Exercise goal >> Return, exactly as written, every line from the first line of the data below through the line that contains "r2SCAN predicts that Cu6ZnFe2Ge3S12".

§

r2SCAN gives monoclinic Ga₄SnO₈ (C2/m) an a-axis lattice thermal conductivity at 300 K (r2SCAN, phonon BTE) of 8.95 W/(m·K), a lattice thermal conductivity along the b axis at 300 K (BTE, r2SCAN) of 20.33 W/(m·K), a c-axis phonon thermal conductivity κph at T = 300 K (Boltzmann transport equation, r²SCAN meta-GGA) of 12.04 W/(m·K), a MFP below which phonons contribute 50% of κ_lat at 300 K (r²SCAN, BTE) of 56.4 nm, an isotropic average of the lattice thermal conductivity tensor at 300 K without isotopic disorder (phonon Boltzmann equation, r2SCAN meta-GGA) of 13.99 W/(m·K) and a proportion of heat-carrying phonon scattering due to four-phonon interactions in an r2SCAN BTE calculation at 300 K of 5.1 %.
r2SCAN predicts that Cu6ZnFe2Ge3S12 (I-4) (remark: without scattering by spins) has an a-axis lattice thermal conductivity at 300 K (r2SCAN, phonon BTE) of 7.25 W/(m·K), a lattice thermal conductivity along the b axis at 300 K (BTE, r2SCAN) of 7.25 W/(m·K), a c-axis phonon thermal conductivity κph at T = 300 K (Boltzmann transport equation, r²SCAN meta-GGA) of 6.90 W/(m·K), an isotropic average of the lattice thermal conductivity tensor at 300 K without isotopic disorder (phonon Boltzmann equation, r2SCAN meta-GGA) of 7.18 W/(m·K) and a highest principal lattice thermal conductivity (LTC) at 300 K from an r2SCAN phonon BTE calculation of 7.25 W/(m·K).
r2SCAN predicts that Zr3AuO (Cmcm) (remark: without scattering by electrons; metallic, and in good metals electrons carry most of the heat; the lattice part leaves out scattering by electrons, so may be too high) has an a-axis lattice thermal conductivity at 300 K (r2SCAN, phonon BTE) of 5.30 W/(m·K), a lattice thermal conductivity along the b axis at 300 K (BTE, r2SCAN) of 3.55 W/(m·K), a c-axis phonon thermal conductivity κph at T = 300 K (Boltzmann transport equation, r²SCAN meta-GGA) of 4.12 W/(m·K), an isotropic average of the lattice thermal conductivity tensor at 300 K without isotopic disorder (phonon Boltzmann equation, r2SCAN meta-GGA) of 4.37 W/(m·K) and a highest principal lattice thermal conductivity (LTC) at 300 K from an r2SCAN phonon BTE calculation of 5.30 W/(m·K).
r2SCAN+rVV10 gives Cu2HgSiSe4 (I-42m) an a-axis lattice thermal conductivity at 300 K (r2SCAN, phonon BTE) of 1.44 W/(m·K), a lattice thermal conductivity along the b axis at 300 K (BTE, r2SCAN) of 1.44 W/(m·K), a c-axis phonon thermal conductivity κph at T = 300 K (Boltzmann transport equation, r²SCAN meta-GGA) of 1.04 W/(m·K), a MFP below which phonons contribute 50% of κ_lat at 300 K (r²SCAN, BTE) of 30.3 nm, an isotropic average of the lattice thermal conductivity tensor at 300 K without isotopic disorder (phonon Boltzmann equation, r2SCAN meta-GGA) of 1.31 W/(m·K) and a proportion of heat-carrying phonon scattering due to four-phonon interactions in an r2SCAN BTE calculation at 300 K of 25.6 %.
r2SCAN gives orthorhombic BaH₂ an a-axis lattice thermal conductivity at 300 K (r2SCAN, phonon BTE) of 5.21 W/(m·K), a lattice thermal conductivity along the b axis at 300 K (BTE, r2SCAN) of 5.78 W/(m·K), a c-axis phonon thermal conductivity κph at T = 300 K (Boltzmann transport equation, r²SCAN meta-GGA) of 5.40 W/(m·K), a MFP below which phonons contribute 50% of κ_lat at 300 K (r²SCAN, BTE) of 22.6 nm, an isotropic average of the lattice thermal conductivity tensor at 300 K without isotopic disorder (phonon Boltzmann equation, r2SCAN meta-GGA) of 5.52 W/(m·K) and a proportion of heat-carrying phonon scattering due to four-phonon interactions in an r2SCAN BTE calculation at 300 K of 7.0 %.
r2SCAN predicts that SrB2O4 (Pbcn) has an a-axis lattice thermal conductivity at 300 K (r2SCAN, phonon BTE) of 2.44 W/(m·K), a lattice thermal conductivity along the b axis at 300 K (BTE, r2SCAN) of 9.36 W/(m·K), a c-axis phonon thermal conductivity κph at T = 300 K (Boltzmann transport equation, r²SCAN meta-GGA) of 2.11 W/(m·K), a MFP below which phonons contribute 50% of κ_lat at 300 K (r²SCAN, BTE) of 6.7 nm, an isotropic average of the lattice thermal conductivity tensor at 300 K without isotopic disorder (phonon Boltzmann equation, r2SCAN meta-GGA) of 4.89 W/(m·K) and a proportion of heat-carrying phonon scattering due to four-phonon interactions in an r2SCAN BTE calculation at 300 K of 23.6 %.
r2SCAN predicts that trigonal CaPbTeO₆ (P312) has an a-axis lattice thermal conductivity at 300 K (r2SCAN, phonon BTE) of 6.53 W/(m·K), a lattice thermal conductivity along the b axis at 300 K (BTE, r2SCAN) of 6.53 W/(m·K), a c-axis phonon thermal conductivity κph at T = 300 K (Boltzmann transport equation, r²SCAN meta-GGA) of 3.53 W/(m·K), a MFP below which phonons contribute 50% of κ_lat at 300 K (r²SCAN, BTE) of 37.0 nm, an isotropic average of the lattice thermal conductivity tensor at 300 K without isotopic disorder (phonon Boltzmann equation, r2SCAN meta-GGA) of 5.58 W/(m·K) and a proportion of heat-carrying phonon scattering due to four-phonon interactions in an r2SCAN BTE calculation at 300 K of 4.0 %.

§

Answer section >>
r2SCAN gives monoclinic Ga₄SnO₈ (C2/m) an a-axis lattice thermal conductivity at 300 K (r2SCAN, phonon BTE) of 8.95 W/(m·K), a lattice thermal conductivity along the b axis at 300 K (BTE, r2SCAN) of 20.33 W/(m·K), a c-axis phonon thermal conductivity κph at T = 300 K (Boltzmann transport equation, r²SCAN meta-GGA) of 12.04 W/(m·K), a MFP below which phonons contribute 50% of κ_lat at 300 K (r²SCAN, BTE) of 56.4 nm, an isotropic average of the lattice thermal conductivity tensor at 300 K without isotopic disorder (phonon Boltzmann equation, r2SCAN meta-GGA) of 13.99 W/(m·K) and a proportion of heat-carrying phonon scattering due to four-phonon interactions in an r2SCAN BTE calculation at 300 K of 5.1 %.
r2SCAN predicts that Cu6ZnFe2Ge3S12 (I-4) (remark: without scattering by spins) has an a-axis lattice thermal conductivity at 300 K (r2SCAN, phonon BTE) of 7.25 W/(m·K), a lattice thermal conductivity along the b axis at 300 K (BTE, r2SCAN) of 7.25 W/(m·K), a c-axis phonon thermal conductivity κph at T = 300 K (Boltzmann transport equation, r²SCAN meta-GGA) of 6.90 W/(m·K), an isotropic average of the lattice thermal conductivity tensor at 300 K without isotopic disorder (phonon Boltzmann equation, r2SCAN meta-GGA) of 7.18 W/(m·K) and a highest principal lattice thermal conductivity (LTC) at 300 K from an r2SCAN phonon BTE calculation of 7.25 W/(m·K).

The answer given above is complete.